=== WHAT THE TASK REQUIRES ===
How many of the lines below have the word "spin" in them? The answer is that number and nothing more.

=== INPUT DATA ===
First-principles data

Calculations on the initial uptake of RuO4 after the inhibitor acetic acid (100 Pa; a full layer wherever it stays) on bare Ru(0001) versus methylated amorphous SiO2 (SiOCH model) with 2.8 Si-CH3 per nm² and 1.4 OH per nm² (precursor partial pressure 10 Pa) with transition-state theory on rev-vdW-DF2//r2SCAN+rVV10 (no better than guessing on published processes) (remark: this method missed its lab check on sticking probabilities; first steps on ideal surfaces, not a film's selectivity; one patch of a glass that a learned potential made; the limits are for a further step that takes 1 s or no time; the slab may have a lower form; this approach missed its lab check on selectivity; uptake on Ru(0001) is rough; uptake on SiOCH may be too low) yield a lower estimate of log10 of the relative uptake rate, Ru(0001) vs. SiOCH, at T = 250 °C of 2.3, a lower estimate of log10 of the relative uptake rate, Ru(0001) vs. SiOCH, at T = 350 °C of -0.9, an upper limit of log10(R_Ru(0001)/R_SiOCH) for uptake at 250 °C of 4.3 and an upper limit of log10(R_Ru(0001)/R_SiOCH) for uptake at 350 °C of 5.6.
With ωB97M-V//ωB97X-D3(BJ), we obtain for gaseous AsHPh⁺ (cation of: hydrido(phenyl)arsenic) a GS spin multiplicity of 1.
Calculations on the removal of one surface atom as H2O(g) on HCl-adsorbed a-HfO2 (10.0 HCl/nm², initially bare surface) (1.20 nm² surface cell) with rev-vdW-DF2//r2SCAN+rVV10 (remark: not checked against measurements; a rebuilt layer, which a real surface needn't reach; an upper bound; one patch of a glass that a learned potential made) yield a removal energy at the easiest site found, with any ligands taken from the surface of 0.85 eV.
With r2SCAN, we obtain for a complex of gallium incorporated on the aluminum sublattice and the oxygen self-interstitial in alpha-Al2O3 [R-3c, no. 167] (charge state 0, C1 symmetry) an O-O bond distance at the defect site of 1.456 Å and a net spin magnetic moment of 0 Bohr magnetons.
Calculations on dissociation of adsorbed Ni(CH2CHCH2) into Ni* and CH2CHCH2* on Ni/Si-terminated NiSi(111) with r2SCAN+rVV10//rev-vdW-DF2 (remark: the same calculation in rev-vdW-DF2 missed its lab check; the saddle has no imaginary mode on a rigid slab) yield a forward barrier E_a,fwd, referenced to the adsorbed reactant of 0.92 eV.
Calculations on the gas-phase reaction Ta((CH3)3CN)(N(CH3)2)3 → Ta(N(CH3)2)3 + (CH3)3CN with optB88-vdW//PBE0-D3(BJ) (remark: not checked against measurements; a species has a lower, rearranged form) yield a 298 K enthalpy of reaction of 586.4 kJ mol⁻¹.
With PBEsol, we obtain for interstitial Ti in C [Fd-3m] (neutral) (remark: from a small supercell, whose images affect the defect strongly) a Ti–C distance (8th to 10th nearest C atoms) of 2.04 Å and a k_stretch(Ti–C) for the 8th–10th nearest C of 15.4 eV/Å².
Calculations on erbium incorporated on the carbon sublattice in 4H-SiC (4H polytype, C k site, charge state +3, off-site Er resembling an interstitial-vacancy pair, free-carrier scattering neglected, directionally averaged) with PBEsol (partly with r2SCAN force constants) + T-matrix and Boltzmann transport (remark: the same calculation in r2SCAN missed its lab check on dopants that give free carriers; the defect's scattering is probably a little low; from a small supercell, whose images affect the defect strongly; sensitive to a small gap between the defect's levels) yield a phononic thermal conductivity at 300 K with 1 × 10¹⁷ defects per cubic centimeter of 418 W/m-K, a lattice thermal conductivity at 300 K for a defect concentration of 1 × 10¹⁸ cm⁻³ of 374 W/m-K, a κ_L at 300 K with 1 × 10¹⁹ defects/cm³ of 235 W/m-K and a κ_ph (T = 300 K, N_def = 1 × 10²⁰ cm⁻³) of 84.3 W/m-K.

=== ANSWER TO THE PROBLEM ===
2